▶ WORK ITEM:
Look below for the line containing "# Properties predicted"; from there through the line containing "## AlTiN2 (No. 123)", both lines included, please set down each line exactly and nothing else.

═════ SUPPLIED MATERIAL ═════

# Approximate values from a learned model for real and hypothetical materials (not first-principles results)

Calculations on C$_{16}$H$_{15}$BrN$_{2}$O (space group P$\bar{1}$) with ML-r2SCAN+rVV10 yield an effective mass of electrons of 6 m₀.
With ML-HSE06, we obtain for C$_{6}$H$_{9}$BrS$_{2}$O$_{6}$P$_{2}$ (space group P$\bar{1}$) an estimated energy band gap of 4.4 eV.
Calculations on YPd$_{2}$Au$_{2}$ (space group I4/mmm) with ML-r²SCAN yield a room-temperature resistivity of 11 μΩ·cm.
With ML-HSE06, we obtain for Mg8GaIr7F48 (space group R-3) an estimated energy band gap of 1.1 eV.
With ML-r2SCAN+rVV10, we obtain for a film of BN(110) (F$\bar{4}$3m) on PbZrO$_{3}$(001) (Pbam) (remark: this method failed a lab check) an interface separation energy of 1.5 J m-2.
Calculations on RuTaO5 (space group P21/c) with ML-PBEsol+U yield a static k value of 72.
Calculations on the (101) surface of Ba6AgO2 (space group C2/c) with ML-r2SCAN+rVV10 yield an electron work function of 2.4 eV.
Calculations on Er$_{2}$TeS$_{2}$ (space group R32) with ML-r2SCAN+rVV10 yield a shear modulus of elasticity of 26 GPa.
With ML-r2SCAN with HSE06's shift, we obtain for germanium-silicon-antimony-tellurium glass (22 at.% Ge, 9 at.% Si, 17 at.% Sb and 52 at.% Te) (remark: a learned potential made the glass; this method failed a lab check) an estimated E$_{g}$ (Tauc) of 0.6 eV.
Calculations on the ZrSe$_{3}$(001) (P2$_{1}$/m)/MnCl$_{2}$(110) (P4$_{2}$/mnm) heterojunction with ML-r2SCAN+rVV10 with HSE06 band edges yield a VBO (ZrSe$_{3}$ relative to MnCl$_{2}$) of 2.0 eV.
With ML-r2SCAN+U, we obtain for a (11$\bar{2}$6)-oriented surface of PbNiO$_{3}$ (space group R$\bar{3}$) an E$_{surf}$ of 1.1 J m-2.
With ML-r2SCAN+U+rVV10, we obtain for ScVCl$_{6}$ (space group P$\bar{3}$1c) a bulk modulus of 18 GPa.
# Properties predicted by machine learning for known or invented materials

## Y2PbSe5O15 (No. 1)
ML-DFT-r2SCAN results
Debye temperature from the first moment of the phonon density of states: 666 K

## YSeO4F (No. 12)
ML-DFT-r2SCAN results
Debye temperature from the first moment of the phonon density of states: 716 K

## TaHf3N4 (I4/mmm)
ML-DFT-r2SCAN results
Debye temperature from the first moment of the phonon density of states: 598 K

## Y5Sn3 (No. 193)
ML-DFT-r2SCAN results
Debye temperature from the first moment of the phonon density of states: 229 K

## AlTiN2 (No. 123)
ML-DFT-r2SCAN results
Debye temperature from the first moment of the phonon density of states: 818 K

## Cs2NbBi2Cl4 (No. 139)
ML-r2SCAN+rVV10 results
Debye temperature from the first moment of the phonon density of states: 219 K

## CoAl2Cr3S8 (No. 160)
ML-DFT-r2SCAN results
Debye temperature from the first moment of the phonon density of states: 508 K

## CrIrRuO6 (No. 102)
ML-r2SCAN+U results
Debye temperature from the first moment of the phonon density of states: 796 K

## CaY2F8 (No. 123)
ML-DFT-r2SCAN results
Debye temperature from the first moment of the phonon density of states: 501 K

## Mg6Zr3AlF27 (No. 2)
ML-DFT-r2SCAN results
Debye temperature from the first moment of the phonon density of states: 604 K

## KB12N12(N3) (No. 1)
ML-r2SCAN+rVV10 results
Debye temperature from the first moment of the phonon density of states: 1489 K

## Ca2AgF8 (No. 71)
ML-DFT-r2SCAN results
Debye temperature from the first moment of the phonon density of states: 488 K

═════

▶ RESULT OF THIS TASK:
# Properties predicted by machine learning for known or invented materials

## Y2PbSe5O15 (No. 1)
ML-DFT-r2SCAN results
Debye temperature from the first moment of the phonon density of states: 666 K

## YSeO4F (No. 12)
ML-DFT-r2SCAN results
Debye temperature from the first moment of the phonon density of states: 716 K

## TaHf3N4 (I4/mmm)
ML-DFT-r2SCAN results
Debye temperature from the first moment of the phonon density of states: 598 K

## Y5Sn3 (No. 193)
ML-DFT-r2SCAN results
Debye temperature from the first moment of the phonon density of states: 229 K

## AlTiN2 (No. 123)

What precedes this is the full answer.